**WHAT YOU ARE ASKED TO DO**
Below are the entries; state how many of their lines contain the string "contact", and nothing more.

**DATA EXTRACT**
---*---

# Neural-network predictions for materials that may not exist

We ran ML-r²SCAN on a neutral P vacancy in La6Cu8P8O3 in C222 (P-rich) and found that its formation enthalpy is 1.79 eV.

Task: estimate the ML-r2SCAN+rVV10 with HSE06 band edges result for the LiCl(110)/CuPd(110) interface.
Answer: Φ_Bn 4.1 eV

Task: estimate the ML-r2SCAN+rVV10 with HSE06 band edges result for Nb(110) on C(111) (diamond structure).
Answer: Φ_Bn 4.0 eV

Estimates, from a fitted model

# ML-estimated heat of formation [eV/atom]; ML-estimated Debye temperature [K]
F2Na (Pbca) is -1.93 330
GaLuO3 (Pnma) is -3.09 481
ordered Si0.5Sn0.5O2 is -2.50 571
TbSBr is -2.30 195
BeCs2F4 is -3.32 191
SrGeS3 is -1.31 270
F8HfSr2 is -4.19 331
BaK2O2 (P-1) is -1.94 263
CoH2O4Tb is -2.06 475
Ba0.68Dy0.32Al3 (P6_3/mmc) is -0.34 348
PdSe4 is -0.15 176
Mn3Pb is 0.06 234
BaH2N2O7 is -1.10 257
Br2H8MgO4 is -1.25 299
ClScSe is -2.13 248
Ir4O14Pd2Si is -1.03 444
Pt3Se5 is -0.34 212
Ce2P3Pd17 is -0.61 253
CN3Ta is -0.49 368
Hf5Pb3 is -0.36 181
CoHoSe3 is -1.19 244
C2Te4Cl2O11 is -1.12 235
Ba8O18Pb3Ti2 is -2.64 324
Ag2Fe3O8P is -1.64 394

formula & method & unrelaxed work of adhesion [J/m^2] \\
\hline
monolayer PdSe2 in contact with Ir(111) & ML-r²SCAN+rVV10 & 2.70 \\
monolayer PtS2 in contact with NbN(100) & ML-r²SCAN+rVV10 & 1.98 \\
monolayer α-In2Se3 (tetrahedral In down) in contact with Ru(10-11) & ML-r²SCAN+rVV10 & 4.20 \\
monolayer SnS in contact with Pb(111) & ML-r²SCAN+rVV10 & 0.47 \\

Approximate values from a learned model:

- non-crystalline Zr₂₃Ta₇.₆Mg₂.₃O₆₇.₂: ML-r²SCAN+rVV10 (remark: a learned potential made the glass) Young's modulus 129 GPa
- a-Hf₀.₇Nb₀.₃O₂.₁₅/GaN interface: ML-r²SCAN with hybrid band edges (remark: a learned potential made the glass; this method failed a lab check) conduction band discontinuity ΔE_c (positive if higher in Hf₀.₇Nb₀.₃O₂.₁₅) 1.22 eV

formula & space group & case & functional & remark & result \\
\hline
MnSn$_2$HfO$_8$ & Cmmm & (100) facet & ML-r2SCAN+U & - & position of filled surface states above the valence band edge 0.303 eV \\
PdC & P3 & - & ML-r2SCAN+rVV10 & - & total magnetic moment per atom 0.000 μ_B/atom \\
KLi2MoCl8 & P31m & - & ML-r2SCAN+U+rVV10 shifted to the HSE06 gap & - & real refractive index (589 nm) 2.16 \\
AlZnHg$_2$PRu$_2$ & Cmm2 & - & ML-r2SCAN meta-GGA & - & resistivity–mean free path product along the worst axis 52 ×10⁻¹⁶ Ω m² \\
LaPdIn & P$\bar{6}$2m & - & ML-r2SCAN meta-GGA & - & T$_D$ 201 K \\
MnAu$_6$Ge & P4/mmm & - & ML-r2SCAN meta-GGA & - & relative change in magnetic moment per unit volumetric strain, (dM/M)/(dV/V) 0.19 \\
BaMgOSe & Cmcm & - & ML-r2SCAN + spin-orbit coupling & - & spin-splitting energy ΔE (CB) 0.0 meV \\
chalcopyrite BeGeAs$_2$ & - & $\mathrm{Al_{Ge}}$ & ML-HSE06 hybrid DFT & further charges may be stable & acceptor level (0/−1) below E$_c$ 1.27 eV \\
# Output of a DFT surrogate for possibly hypothetical materials

When Sb(0001) on HfSiO4(100) (zircon structure) is calculated with ML-r²SCAN+rVV10 with HSE06 band edges, the n-type barrier height is 2.7 eV.
We ran ML-r2SCAN on CuScOSe [P4/nmm] and found that its effective mass of holes is 0.8 m0.
When a substitutional niobium impurity at the cadmium site (Nb_{Cd}) in MgCd3S4 [P-43m] is calculated with ML-r²SCAN+rVV10 with HSE06 band edges (remark: further charges may be stable), the (1+/0) thermodynamic transition level above the valence band edge is 2.3 eV.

---*---

**ANSWER**
4